• Activity
Exactly the lines from the opening of the records through the line containing "9 | ML-r2SCAN+rVV10 | 0.49 |" should be copied, with both included.

Records from a dataset
| Crystal | Symmetry | Theory | Energy separation to the next conduction band [eV] |
|---|---|---|---|
| MgAl₃GeN₅ | No. 113 | ML-r2SCAN meta-GGA | 0.77 |
| C15H16Cl4Pd2Sn | C2/c | ML-r2SCAN+rVV10 | 0.02 |
| Sr4Pd2PtO10 | P21/c | ML-r2SCAN meta-GGA | 0.00 |
| Cs5LiO2Te | P4/mmm | ML-r2SCAN+rVV10 | 0.75 |
| Rb2BeSi4O10 | P21/c | ML-r2SCAN meta-GGA | 1.04 |
| GaH₂₄Se₄₁S₂ | No. 2 | ML-r2SCAN+rVV10 | 0.24 |
| TlCd₂Cu₂SbI₄ | No. 9 | ML-r2SCAN+rVV10 | 0.49 |
| LiYBr4 | P2/m | ML-r2SCAN+rVV10 | 1.02 |
| C₃H₃F₇O₃ | No. 2 | ML-r2SCAN+rVV10 | 0.09 |
| H₂₃C₂₄S₈NO₃ | No. 4 | ML-r2SCAN+rVV10 | 0.01 |
| EuF₄ | No. 11 | ML-r2SCAN meta-GGA | 0.01 |
| CsSi(Pa₂O₇)F | No. 4 | ML-r2SCAN meta-GGA | 0.02 |
| ZnGa2Te3S | P1 | ML-r2SCAN+rVV10 | 0.50 |
| Rb₂KAs₉ | No. 119 | ML-r2SCAN meta-GGA | 0.14 |
| La₃GaCl₅O₃F | No. 57 | ML-r2SCAN meta-GGA | 0.01 |
| RbMgVO₄ | No. 62 | ML-r2SCAN meta-GGA | 0.00 |
| Na₂Y₂Sc₂TeO₁₀ | No. 14 | ML-r2SCAN meta-GGA | 0.23 |
| barium orthoplumbate (Ba₂PbO₄) | No. 139 | ML-r2SCAN meta-GGA | 2.98 |
| KPaCl₆ | No. 148 | ML-r2SCAN+rVV10 | 0.06 |
| BiScS₃ | No. 161 | ML-r2SCAN+rVV10 | 0.11 |
| AgInGeS₄ | No. 82 | ML-r2SCAN meta-GGA | 1.43 |
| RbDyHf₃ZnTe₂Se₇ | No. 15 | ML-r2SCAN+rVV10 | 0.05 |
| K₅Rb₃Cl₈ | No. 166 | ML-r2SCAN+rVV10 | 1.02 |
| LiMg₂ReN₄ | No. 31 | ML-r2SCAN meta-GGA | 0.03 |
| C₄H₆N₆O₆ | No. 2 | ML-r2SCAN+rVV10 | 0.07 |
| In₂NdAlS₆ | No. 15 | ML-r2SCAN+rVV10 | 0.24 |
| Cs₄CuTa₃F₂₂ | No. 2 | ML-r2SCAN+rVV10 | 0.49 |
| lithium bromide (LiBr) | No. 225 | ML-r2SCAN+rVV10 | 2.08 |
| CsRb₂KBr₄ | No. 10 | ML-r2SCAN+rVV10 | 0.98 |
| Cs₃NaMg₄Al₄H₂₄ | No. 9 | ML-r2SCAN meta-GGA | 0.24 |
| C₁₅H₁₈Cl₂O | No. 5 | ML-r2SCAN+rVV10 | 0.06 |
| BaScIO₆ | No. 149 | ML-r2SCAN meta-GGA | 2.73 |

Q: What does ML-r2SCAN give for a neutral vacancy on the rhodium sublattice (V_Rh) in Rh₃Bi₂S₂ (I2₁3)?
A: The vacancy-induced change in total magnetic moment is 0.002 Bohr magnetons.

Task: estimate the ML-r²SCAN with HSE06 band edges result for a Ti₃SiC₂/Ge(110) Schottky junction (remark: this method failed a lab check).
Answer: Schottky barrier height for holes 0.18 eV

Task: estimate the ML-r2SCAN result for ordered Co₄Si₀.₅Ge₀.₅Pt₃ (Pnma).
Answer: FM stabilisation energy against the most favourable competing order 20 meV per magnetic atom

Task: estimate the ML-r2SCAN result for Pd₄Ge (Cmmm).
Answer: ε″ (interband, 0.75 eV) 38.7

Task: estimate the ML-r²SCAN+rVV10 result for the (331) facet of vacancy-ordered double perovskite cesium hexaiodotellurate (from the bulk band edges).
Answer: E_vac − E_CBM 4.64 eV

Task: estimate the ML-r2SCAN result for ScPtCuGa (F-43m).
Answer: ε″ (interband, 5 eV) 11.7

Q: What does ML-r2SCAN give for ZrMo₅ (C2/m)?
A: The Debye sound velocity vD is 3.57 km s⁻¹.

Q: What does ML-r2SCAN give for Ni₄CuZn₃ (I4/mmm)?
A: The D(EF) is 0.380 per eV per atom.

Q: What does ML-r2SCAN give for U₃Ga₂Bi₃Te₁₃Se₂ (I222)?
A: The Js is 0.019 T.

Task: estimate the ML-r²SCAN and HSE06 result for ScNbO₃ (Pca2₁).
Answer: IR intensity of the most intense mode 801 km/mol

Task: estimate the ML-r2SCAN result for Ba₁₂Au₆Ga (Im-3).
Answer: predicted Eg (with SOC) 0.00 eV

Q: What does ML-r2SCAN give for Sr₂La₅Y (I4/mmm)?
A: The optical dielectric constant (real part, 633 nm) is -11.0.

• Task output
| Crystal | Symmetry | Theory | Energy separation to the next conduction band [eV] |
|---|---|---|---|
| MgAl₃GeN₅ | No. 113 | ML-r2SCAN meta-GGA | 0.77 |
| C15H16Cl4Pd2Sn | C2/c | ML-r2SCAN+rVV10 | 0.02 |
| Sr4Pd2PtO10 | P21/c | ML-r2SCAN meta-GGA | 0.00 |
| Cs5LiO2Te | P4/mmm | ML-r2SCAN+rVV10 | 0.75 |
| Rb2BeSi4O10 | P21/c | ML-r2SCAN meta-GGA | 1.04 |
| GaH₂₄Se₄₁S₂ | No. 2 | ML-r2SCAN+rVV10 | 0.24 |
| TlCd₂Cu₂SbI₄ | No. 9 | ML-r2SCAN+rVV10 | 0.49 |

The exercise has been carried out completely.